● WHAT IS NEEDED
Begin at the line containing "tetragonal ZnMg2O2Cl2 (I4/mmm)" and copy each line exactly through the end of the records, leaving out what comes before.
╭─ DATA SECTION
Estimates, from a fitted model

For each compound: ML-estimated lattice constant a [nm]; ML-estimated hardness [GPa]; ML-estimated formation enthalpy per atom [eV/atom]; ML-estimated coefficient of thermal expansion [×10⁻⁶ K⁻¹]; ML-estimated volume modulus [GPa]
rhombohedral Fe2V6Ba3H6O18 (R-3) = 0.634, 5.6, -2.25, 12.1, 76
Ta20.3Sn0.1Ru5.7Ge3.9 (P42/mnm) = 0.678, 10.7, -0.34, 7.0, 247
tetragonal ZnMg2O2Cl2 (I4/mmm) = 0.3640, 3.39, -2.40, 15.1, 79
hexagonal Nb2P0.57As0.43C (P63/mmc) = 0.3293, 6.6, -0.81, 7.7, 224
cubic Ir4AuNd (F-43m) = 0.697, 6.1, -0.36, 7.7, 221
rhombohedral B6P0.9As0.1 (R-3m) = 0.646, 30.6, -0.36, 5.4, 178
trigonal CuCdErAs2 (P-3m1) = 0.4204, 3.43, -0.71, 12.4, 69
tetragonal Ru4MnPAl2 (I4/mcm) = 0.709, 9.4, -0.58, 9.5, 229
╰─
● ANSWER TO THE EXERCISE
tetragonal ZnMg2O2Cl2 (I4/mmm) = 0.3640, 3.39, -2.40, 15.1, 79
hexagonal Nb2P0.57As0.43C (P63/mmc) = 0.3293, 6.6, -0.81, 7.7, 224
cubic Ir4AuNd (F-43m) = 0.697, 6.1, -0.36, 7.7, 221
rhombohedral B6P0.9As0.1 (R-3m) = 0.646, 30.6, -0.36, 5.4, 178
trigonal CuCdErAs2 (P-3m1) = 0.4204, 3.43, -0.71, 12.4, 69
tetragonal Ru4MnPAl2 (I4/mcm) = 0.709, 9.4, -0.58, 9.5, 229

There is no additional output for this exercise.